*TASK DETAILS:*
Keep only the lines of the data below that contain "other", and copy them.
══ RECORD SET
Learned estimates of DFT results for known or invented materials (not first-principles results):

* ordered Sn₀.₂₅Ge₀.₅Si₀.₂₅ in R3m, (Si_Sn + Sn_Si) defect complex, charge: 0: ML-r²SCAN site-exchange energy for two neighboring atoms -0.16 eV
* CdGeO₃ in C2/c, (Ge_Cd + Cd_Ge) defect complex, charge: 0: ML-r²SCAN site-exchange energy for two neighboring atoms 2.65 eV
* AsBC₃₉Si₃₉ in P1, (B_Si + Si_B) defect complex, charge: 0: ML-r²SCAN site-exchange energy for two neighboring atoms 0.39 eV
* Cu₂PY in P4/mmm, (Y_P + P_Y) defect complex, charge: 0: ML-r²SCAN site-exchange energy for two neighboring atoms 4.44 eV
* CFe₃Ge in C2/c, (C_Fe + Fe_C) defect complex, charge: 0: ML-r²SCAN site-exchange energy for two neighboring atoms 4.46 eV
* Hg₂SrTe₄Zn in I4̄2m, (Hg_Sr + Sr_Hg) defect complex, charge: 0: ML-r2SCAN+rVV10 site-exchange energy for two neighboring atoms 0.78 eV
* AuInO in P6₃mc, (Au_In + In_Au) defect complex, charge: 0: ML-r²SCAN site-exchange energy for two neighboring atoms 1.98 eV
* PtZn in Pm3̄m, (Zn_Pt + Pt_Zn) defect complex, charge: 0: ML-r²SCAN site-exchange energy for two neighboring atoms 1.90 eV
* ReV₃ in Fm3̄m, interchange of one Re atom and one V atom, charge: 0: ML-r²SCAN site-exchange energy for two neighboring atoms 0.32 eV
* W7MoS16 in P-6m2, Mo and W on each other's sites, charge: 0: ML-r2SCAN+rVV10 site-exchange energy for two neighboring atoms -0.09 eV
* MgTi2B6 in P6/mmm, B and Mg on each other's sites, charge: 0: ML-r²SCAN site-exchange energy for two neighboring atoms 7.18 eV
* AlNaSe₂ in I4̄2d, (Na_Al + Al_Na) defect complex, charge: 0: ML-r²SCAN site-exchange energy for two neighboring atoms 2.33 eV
════
══ RECORD SET
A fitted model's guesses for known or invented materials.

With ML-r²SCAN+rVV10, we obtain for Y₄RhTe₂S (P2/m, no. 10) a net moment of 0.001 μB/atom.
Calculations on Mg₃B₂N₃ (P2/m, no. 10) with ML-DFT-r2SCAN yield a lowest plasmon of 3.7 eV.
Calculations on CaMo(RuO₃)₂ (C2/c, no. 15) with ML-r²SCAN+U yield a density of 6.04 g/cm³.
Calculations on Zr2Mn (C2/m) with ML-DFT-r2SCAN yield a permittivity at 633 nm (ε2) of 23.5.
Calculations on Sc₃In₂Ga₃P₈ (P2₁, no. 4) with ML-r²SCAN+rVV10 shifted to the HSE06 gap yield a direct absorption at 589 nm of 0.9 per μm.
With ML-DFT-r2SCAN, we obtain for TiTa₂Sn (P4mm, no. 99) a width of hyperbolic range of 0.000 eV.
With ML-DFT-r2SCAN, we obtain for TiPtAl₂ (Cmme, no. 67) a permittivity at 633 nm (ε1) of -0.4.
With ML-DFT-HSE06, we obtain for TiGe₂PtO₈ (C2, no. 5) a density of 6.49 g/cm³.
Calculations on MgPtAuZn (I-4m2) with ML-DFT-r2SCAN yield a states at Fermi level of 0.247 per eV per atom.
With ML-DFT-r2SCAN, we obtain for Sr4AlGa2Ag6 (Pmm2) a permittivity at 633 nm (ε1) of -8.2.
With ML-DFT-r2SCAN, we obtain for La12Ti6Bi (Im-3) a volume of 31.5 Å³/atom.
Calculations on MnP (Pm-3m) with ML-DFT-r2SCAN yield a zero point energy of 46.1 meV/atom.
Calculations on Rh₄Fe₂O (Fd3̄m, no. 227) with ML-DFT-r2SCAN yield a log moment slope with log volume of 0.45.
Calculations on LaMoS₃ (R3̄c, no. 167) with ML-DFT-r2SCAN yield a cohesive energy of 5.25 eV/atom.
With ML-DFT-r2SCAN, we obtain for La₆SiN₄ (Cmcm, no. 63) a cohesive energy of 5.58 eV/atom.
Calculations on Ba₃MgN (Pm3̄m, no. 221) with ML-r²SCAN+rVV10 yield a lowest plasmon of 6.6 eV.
════
*SOLUTION FOR THIS TASK:*
* W7MoS16 in P-6m2, Mo and W on each other's sites, charge: 0: ML-r2SCAN+rVV10 site-exchange energy for two neighboring atoms -0.09 eV
* MgTi2B6 in P6/mmm, B and Mg on each other's sites, charge: 0: ML-r²SCAN site-exchange energy for two neighboring atoms 7.18 eV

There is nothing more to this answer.